* Description of the task:
Instruction for the data below: set down exactly the lines from the line with "When Ba₃CoNb₂O₉ [P3̄m1, No." to the line with "When Ba3AlS4Br [Pnma]", inclusive, and no others.

Dataset entries:
= = = = =

When CrOCl [Pmmn, No. 59] is calculated with r2SCAN+U+rVV10, the max. phonon frequency is 689 cm-1, the highest LO phonon frequency at Γ is 660 cm-1, the first moment of the normalized phonon density of states is 335 cm-1, the first-moment Debye temperature is 644 K, the largest gap in the vibrational density of states (VDOS) is 0 cm-1 and the zero-point energy is 62.4 meV/atom.

When Rb₃(CO₃)F [R3̄c, No. 167] is calculated with r2SCAN, the max. phonon frequency is 1440 cm-1, the highest LO phonon frequency at Γ is 1440 cm-1, the first moment of the normalized phonon density of states is 343 cm-1, the first-moment Debye temperature is 657 K, the largest gap in the vibrational density of states (VDOS) is 413 cm-1 and the zero-point energy is 63.7 meV/atom.

When Ba₃CoNb₂O₉ [P3̄m1, No. 164] is calculated with r2SCAN+U, the max. phonon frequency is 797 cm-1, the highest LO phonon frequency at Γ is 786 cm-1, the first moment of the normalized phonon density of states is 300 cm-1, the first-moment Debye temperature is 575 K, the largest gap in the vibrational density of states (VDOS) is 66 cm-1 and the zero-point energy is 55.8 meV/atom.

When Ba3AlS4Br [Pnma] is calculated with r2SCAN+rVV10, the max. phonon frequency is 517 cm-1, the highest LO phonon frequency at Γ is 517 cm-1, the first moment of the normalized phonon density of states is 171 cm-1, the first-moment Debye temperature is 328 K, the largest gap in the vibrational density of states (VDOS) is 130 cm-1 and the zero-point energy is 31.8 meV/atom.

We ran r2SCAN+U on MgCoTeO₆ [P3̄1c, No. 163] and found that its max. phonon frequency is 729 cm-1, its highest LO phonon frequency at Γ is 726 cm-1, its first moment of the normalized phonon density of states is 421 cm-1, its first-moment Debye temperature is 807 K, its largest gap in the vibrational density of states (VDOS) is 16 cm-1 and its zero-point energy is 78.3 meV/atom.

When Zr₃Zn₃C [Fd3̄m, No. 227] is calculated with r2SCAN, the max. phonon frequency is 563 cm-1, the first moment of the normalized phonon density of states is 207 cm-1, the first-moment Debye temperature is 398 K, the largest gap in the vibrational density of states (VDOS) is 221 cm-1, the zero-point energy is 38.6 meV/atom and the heat capacity per unit mass at constant volume and 298 K is 0.327 kJ/(kg K).

When Heusler Ru₂ZrSn is calculated with r2SCAN (remark: may be too low, without LO-TO splitting), the max. phonon frequency is 279 cm-1.

We ran r2SCAN on calcium ferrite-type CaAl2O4 [Pnma] and found that its max. phonon frequency is 812 cm-1, its highest LO phonon frequency at Γ is 812 cm-1, its first moment of the normalized phonon density of states is 441 cm-1, its first-moment Debye temperature is 846 K, its largest gap in the vibrational density of states (VDOS) is 0 cm-1 and its zero-point energy is 82.0 meV/atom.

= = = = =

* Solution for this exercise:
When Ba₃CoNb₂O₉ [P3̄m1, No. 164] is calculated with r2SCAN+U, the max. phonon frequency is 797 cm-1, the highest LO phonon frequency at Γ is 786 cm-1, the first moment of the normalized phonon density of states is 300 cm-1, the first-moment Debye temperature is 575 K, the largest gap in the vibrational density of states (VDOS) is 66 cm-1 and the zero-point energy is 55.8 meV/atom.

When Ba3AlS4Br [Pnma] is calculated with r2SCAN+rVV10, the max. phonon frequency is 517 cm-1, the highest LO phonon frequency at Γ is 517 cm-1, the first moment of the normalized phonon density of states is 171 cm-1, the first-moment Debye temperature is 328 K, the largest gap in the vibrational density of states (VDOS) is 130 cm-1 and the zero-point energy is 31.8 meV/atom.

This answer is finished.